§ **What you have to do**: All lines from the one containing "DFT results" down to the one containing "Cl on O's site", both ends included, are to be given again exactly; omit the rest of the listing below.

*** Opening Data for this task ***

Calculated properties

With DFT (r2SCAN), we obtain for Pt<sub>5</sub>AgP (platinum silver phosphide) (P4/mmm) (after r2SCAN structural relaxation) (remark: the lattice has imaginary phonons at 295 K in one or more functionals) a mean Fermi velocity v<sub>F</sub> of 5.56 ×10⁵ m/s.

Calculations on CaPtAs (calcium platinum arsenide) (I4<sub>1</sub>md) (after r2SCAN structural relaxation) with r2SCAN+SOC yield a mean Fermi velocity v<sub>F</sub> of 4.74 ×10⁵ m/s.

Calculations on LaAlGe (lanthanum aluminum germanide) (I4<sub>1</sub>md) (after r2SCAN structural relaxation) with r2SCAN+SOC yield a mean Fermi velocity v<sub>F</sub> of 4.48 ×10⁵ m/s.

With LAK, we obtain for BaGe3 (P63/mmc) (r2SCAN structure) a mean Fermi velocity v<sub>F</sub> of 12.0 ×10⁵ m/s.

*** Closing Data for this task ***
*** Opening Data for this task ***

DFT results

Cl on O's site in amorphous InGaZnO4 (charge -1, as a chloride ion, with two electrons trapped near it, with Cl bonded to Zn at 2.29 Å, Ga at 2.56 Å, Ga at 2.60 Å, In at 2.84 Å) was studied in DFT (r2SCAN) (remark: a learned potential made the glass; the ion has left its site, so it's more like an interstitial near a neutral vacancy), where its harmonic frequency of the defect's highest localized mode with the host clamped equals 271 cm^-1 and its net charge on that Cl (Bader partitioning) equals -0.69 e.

*** Closing Data for this task ***

§ **Written solution**:
DFT results

Cl on O's site in amorphous InGaZnO4 (charge -1, as a chloride ion, with two electrons trapped near it, with Cl bonded to Zn at 2.29 Å, Ga at 2.56 Å, Ga at 2.60 Å, In at 2.84 Å) was studied in DFT (r2SCAN) (remark: a learned potential made the glass; the ion has left its site, so it's more like an interstitial near a neutral vacancy), where its harmonic frequency of the defect's highest localized mode with the host clamped equals 271 cm^-1 and its net charge on that Cl (Bader partitioning) equals -0.69 e.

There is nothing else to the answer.